● **YOUR ASSIGNMENT**
Quote exactly and only this range of lines in the data below: the line that holds "ML-r2SCAN+rVV10 predicts that PtS<sub>2</sub>" to the line that holds "ML-r2SCAN+rVV10 predicts that amorphous", both included.

━━ PROVIDED INFORMATION ━━

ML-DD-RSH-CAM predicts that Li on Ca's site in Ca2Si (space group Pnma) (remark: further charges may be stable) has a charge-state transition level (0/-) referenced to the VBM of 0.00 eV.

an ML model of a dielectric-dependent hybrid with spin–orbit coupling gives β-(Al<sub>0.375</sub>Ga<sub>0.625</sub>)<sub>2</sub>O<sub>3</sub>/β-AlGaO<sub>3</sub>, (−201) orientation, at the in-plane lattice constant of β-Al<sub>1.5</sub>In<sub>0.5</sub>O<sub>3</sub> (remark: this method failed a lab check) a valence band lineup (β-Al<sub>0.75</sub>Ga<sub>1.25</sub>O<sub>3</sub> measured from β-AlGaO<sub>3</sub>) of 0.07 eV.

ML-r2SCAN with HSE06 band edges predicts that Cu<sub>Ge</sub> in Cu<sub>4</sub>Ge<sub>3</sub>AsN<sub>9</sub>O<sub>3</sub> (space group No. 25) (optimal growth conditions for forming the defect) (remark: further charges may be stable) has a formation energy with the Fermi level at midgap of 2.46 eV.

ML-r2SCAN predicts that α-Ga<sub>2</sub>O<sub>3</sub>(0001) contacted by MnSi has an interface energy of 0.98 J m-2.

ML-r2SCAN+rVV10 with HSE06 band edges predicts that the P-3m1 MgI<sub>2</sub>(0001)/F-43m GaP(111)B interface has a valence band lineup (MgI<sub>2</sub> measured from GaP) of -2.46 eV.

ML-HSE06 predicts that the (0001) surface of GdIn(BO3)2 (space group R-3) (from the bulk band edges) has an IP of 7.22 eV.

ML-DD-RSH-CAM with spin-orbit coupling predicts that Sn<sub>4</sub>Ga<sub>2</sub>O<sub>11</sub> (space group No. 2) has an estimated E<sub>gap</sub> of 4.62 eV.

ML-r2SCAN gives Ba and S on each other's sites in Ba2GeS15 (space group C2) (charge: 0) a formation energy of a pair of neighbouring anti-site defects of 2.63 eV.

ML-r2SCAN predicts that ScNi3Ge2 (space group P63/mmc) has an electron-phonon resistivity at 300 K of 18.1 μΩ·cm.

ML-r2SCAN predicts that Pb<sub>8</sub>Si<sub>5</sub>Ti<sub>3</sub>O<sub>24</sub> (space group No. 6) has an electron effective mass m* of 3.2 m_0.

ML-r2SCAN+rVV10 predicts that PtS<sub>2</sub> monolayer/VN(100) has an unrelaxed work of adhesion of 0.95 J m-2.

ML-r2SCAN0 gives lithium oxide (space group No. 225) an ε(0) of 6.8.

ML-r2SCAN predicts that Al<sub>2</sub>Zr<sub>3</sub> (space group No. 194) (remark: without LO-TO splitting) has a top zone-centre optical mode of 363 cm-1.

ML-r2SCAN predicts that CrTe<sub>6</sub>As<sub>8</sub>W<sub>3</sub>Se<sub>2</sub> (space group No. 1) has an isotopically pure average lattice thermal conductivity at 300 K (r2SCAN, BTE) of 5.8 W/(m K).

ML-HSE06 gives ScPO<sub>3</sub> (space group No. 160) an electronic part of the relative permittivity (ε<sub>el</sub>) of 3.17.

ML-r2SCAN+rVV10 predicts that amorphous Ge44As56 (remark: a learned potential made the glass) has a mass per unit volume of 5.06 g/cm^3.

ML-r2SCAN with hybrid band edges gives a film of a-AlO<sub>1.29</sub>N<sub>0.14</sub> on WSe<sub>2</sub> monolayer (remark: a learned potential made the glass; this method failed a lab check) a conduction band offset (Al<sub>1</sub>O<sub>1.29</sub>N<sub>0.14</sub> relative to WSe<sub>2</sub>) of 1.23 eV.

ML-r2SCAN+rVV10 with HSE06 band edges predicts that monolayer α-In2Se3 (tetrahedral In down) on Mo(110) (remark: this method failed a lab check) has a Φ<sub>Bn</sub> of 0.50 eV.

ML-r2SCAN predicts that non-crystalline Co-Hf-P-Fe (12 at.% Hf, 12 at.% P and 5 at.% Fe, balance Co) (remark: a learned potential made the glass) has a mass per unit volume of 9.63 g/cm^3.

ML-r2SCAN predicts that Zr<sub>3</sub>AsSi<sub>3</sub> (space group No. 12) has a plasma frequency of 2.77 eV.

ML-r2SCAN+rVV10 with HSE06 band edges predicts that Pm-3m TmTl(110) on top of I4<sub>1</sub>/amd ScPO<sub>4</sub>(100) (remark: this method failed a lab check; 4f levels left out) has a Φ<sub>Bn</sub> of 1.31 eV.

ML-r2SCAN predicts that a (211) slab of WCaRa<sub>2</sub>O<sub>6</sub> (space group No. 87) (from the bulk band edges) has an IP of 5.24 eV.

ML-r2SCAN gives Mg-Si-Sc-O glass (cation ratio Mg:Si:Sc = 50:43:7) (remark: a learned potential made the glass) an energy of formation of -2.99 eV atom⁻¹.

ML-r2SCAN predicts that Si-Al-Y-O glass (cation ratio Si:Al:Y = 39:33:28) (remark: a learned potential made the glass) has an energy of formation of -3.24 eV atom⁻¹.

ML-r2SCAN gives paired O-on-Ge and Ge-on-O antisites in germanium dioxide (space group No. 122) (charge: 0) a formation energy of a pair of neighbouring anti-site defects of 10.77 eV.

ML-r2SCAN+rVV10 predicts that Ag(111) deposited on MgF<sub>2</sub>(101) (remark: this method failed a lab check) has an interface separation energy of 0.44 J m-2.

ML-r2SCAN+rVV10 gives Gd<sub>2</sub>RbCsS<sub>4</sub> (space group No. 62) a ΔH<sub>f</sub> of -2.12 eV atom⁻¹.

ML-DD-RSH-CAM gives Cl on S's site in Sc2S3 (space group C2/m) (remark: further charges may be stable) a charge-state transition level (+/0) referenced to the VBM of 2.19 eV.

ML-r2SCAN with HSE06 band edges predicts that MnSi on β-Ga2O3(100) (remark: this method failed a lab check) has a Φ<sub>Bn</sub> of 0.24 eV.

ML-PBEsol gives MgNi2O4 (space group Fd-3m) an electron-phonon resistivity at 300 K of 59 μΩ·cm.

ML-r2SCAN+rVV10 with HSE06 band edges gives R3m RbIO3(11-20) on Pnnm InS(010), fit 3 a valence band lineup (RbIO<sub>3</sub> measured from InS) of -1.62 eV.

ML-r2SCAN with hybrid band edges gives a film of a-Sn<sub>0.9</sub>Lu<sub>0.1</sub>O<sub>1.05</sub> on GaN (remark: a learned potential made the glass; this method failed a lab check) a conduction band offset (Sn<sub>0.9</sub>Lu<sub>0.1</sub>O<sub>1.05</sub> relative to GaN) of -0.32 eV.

━━━

● **SOLUTION**
ML-r2SCAN+rVV10 predicts that PtS<sub>2</sub> monolayer/VN(100) has an unrelaxed work of adhesion of 0.95 J m-2.

ML-r2SCAN0 gives lithium oxide (space group No. 225) an ε(0) of 6.8.

ML-r2SCAN predicts that Al<sub>2</sub>Zr<sub>3</sub> (space group No. 194) (remark: without LO-TO splitting) has a top zone-centre optical mode of 363 cm-1.

ML-r2SCAN predicts that CrTe<sub>6</sub>As<sub>8</sub>W<sub>3</sub>Se<sub>2</sub> (space group No. 1) has an isotopically pure average lattice thermal conductivity at 300 K (r2SCAN, BTE) of 5.8 W/(m K).

ML-HSE06 gives ScPO<sub>3</sub> (space group No. 160) an electronic part of the relative permittivity (ε<sub>el</sub>) of 3.17.

ML-r2SCAN+rVV10 predicts that amorphous Ge44As56 (remark: a learned potential made the glass) has a mass per unit volume of 5.06 g/cm^3.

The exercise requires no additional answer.